Assignment: Each record should be written out exactly as given.

Saved data entries:
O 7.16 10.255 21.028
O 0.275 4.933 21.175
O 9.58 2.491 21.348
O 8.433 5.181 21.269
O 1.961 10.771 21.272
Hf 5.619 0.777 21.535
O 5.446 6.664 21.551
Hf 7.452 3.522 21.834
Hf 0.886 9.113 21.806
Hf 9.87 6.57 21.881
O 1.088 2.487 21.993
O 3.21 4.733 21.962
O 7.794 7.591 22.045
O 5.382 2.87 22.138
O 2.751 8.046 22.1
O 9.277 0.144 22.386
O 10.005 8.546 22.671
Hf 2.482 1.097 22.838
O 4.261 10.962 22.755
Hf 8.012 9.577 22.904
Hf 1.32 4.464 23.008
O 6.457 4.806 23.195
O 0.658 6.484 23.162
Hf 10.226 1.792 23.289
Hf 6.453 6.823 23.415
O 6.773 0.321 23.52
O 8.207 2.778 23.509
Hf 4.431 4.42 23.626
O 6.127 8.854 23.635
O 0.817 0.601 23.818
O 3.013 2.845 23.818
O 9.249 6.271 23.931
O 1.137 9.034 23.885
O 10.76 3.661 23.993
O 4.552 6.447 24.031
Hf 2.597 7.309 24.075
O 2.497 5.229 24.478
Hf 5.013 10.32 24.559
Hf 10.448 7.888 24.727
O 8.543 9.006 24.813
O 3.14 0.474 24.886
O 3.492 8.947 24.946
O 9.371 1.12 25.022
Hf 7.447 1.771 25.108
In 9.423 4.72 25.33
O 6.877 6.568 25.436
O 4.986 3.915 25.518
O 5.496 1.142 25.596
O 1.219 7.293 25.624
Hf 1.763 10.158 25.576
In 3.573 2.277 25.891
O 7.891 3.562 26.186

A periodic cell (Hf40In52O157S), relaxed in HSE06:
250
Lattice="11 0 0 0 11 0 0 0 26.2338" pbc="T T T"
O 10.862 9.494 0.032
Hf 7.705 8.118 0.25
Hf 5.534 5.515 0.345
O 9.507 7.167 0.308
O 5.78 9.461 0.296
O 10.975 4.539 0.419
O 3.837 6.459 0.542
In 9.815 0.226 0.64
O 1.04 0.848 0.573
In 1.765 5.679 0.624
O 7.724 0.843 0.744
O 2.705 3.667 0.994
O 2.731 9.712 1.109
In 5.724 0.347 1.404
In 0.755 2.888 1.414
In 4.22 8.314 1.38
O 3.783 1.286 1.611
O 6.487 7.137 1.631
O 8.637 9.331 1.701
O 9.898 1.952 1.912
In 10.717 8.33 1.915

Result of this task:
O 7.16 10.255 21.028
O 0.275 4.933 21.175
O 9.58 2.491 21.348
O 8.433 5.181 21.269
O 1.961 10.771 21.272
Hf 5.619 0.777 21.535
O 5.446 6.664 21.551
Hf 7.452 3.522 21.834
Hf 0.886 9.113 21.806
Hf 9.87 6.57 21.881
O 1.088 2.487 21.993
O 3.21 4.733 21.962
O 7.794 7.591 22.045
O 5.382 2.87 22.138
O 2.751 8.046 22.1
O 9.277 0.144 22.386
O 10.005 8.546 22.671
Hf 2.482 1.097 22.838
O 4.261 10.962 22.755
Hf 8.012 9.577 22.904
Hf 1.32 4.464 23.008
O 6.457 4.806 23.195
O 0.658 6.484 23.162
Hf 10.226 1.792 23.289
Hf 6.453 6.823 23.415
O 6.773 0.321 23.52
O 8.207 2.778 23.509
Hf 4.431 4.42 23.626
O 6.127 8.854 23.635
O 0.817 0.601 23.818
O 3.013 2.845 23.818
O 9.249 6.271 23.931
O 1.137 9.034 23.885
O 10.76 3.661 23.993
O 4.552 6.447 24.031
Hf 2.597 7.309 24.075
O 2.497 5.229 24.478
Hf 5.013 10.32 24.559
Hf 10.448 7.888 24.727
O 8.543 9.006 24.813
O 3.14 0.474 24.886
O 3.492 8.947 24.946
O 9.371 1.12 25.022
Hf 7.447 1.771 25.108
In 9.423 4.72 25.33
O 6.877 6.568 25.436
O 4.986 3.915 25.518
O 5.496 1.142 25.596
O 1.219 7.293 25.624
Hf 1.763 10.158 25.576
In 3.573 2.277 25.891
O 7.891 3.562 26.186

A periodic cell (Hf40In52O157S), relaxed in HSE06:
250
Lattice="11 0 0 0 11 0 0 0 26.2338" pbc="T T T"
O 10.862 9.494 0.032
Hf 7.705 8.118 0.25
Hf 5.534 5.515 0.345
O 9.507 7.167 0.308
O 5.78 9.461 0.296
O 10.975 4.539 0.419
O 3.837 6.459 0.542
In 9.815 0.226 0.64
O 1.04 0.848 0.573
In 1.765 5.679 0.624
O 7.724 0.843 0.744
O 2.705 3.667 0.994
O 2.731 9.712 1.109
In 5.724 0.347 1.404
In 0.755 2.888 1.414
In 4.22 8.314 1.38
O 3.783 1.286 1.611
O 6.487 7.137 1.631
O 8.637 9.331 1.701
O 9.898 1.952 1.912
In 10.717 8.33 1.915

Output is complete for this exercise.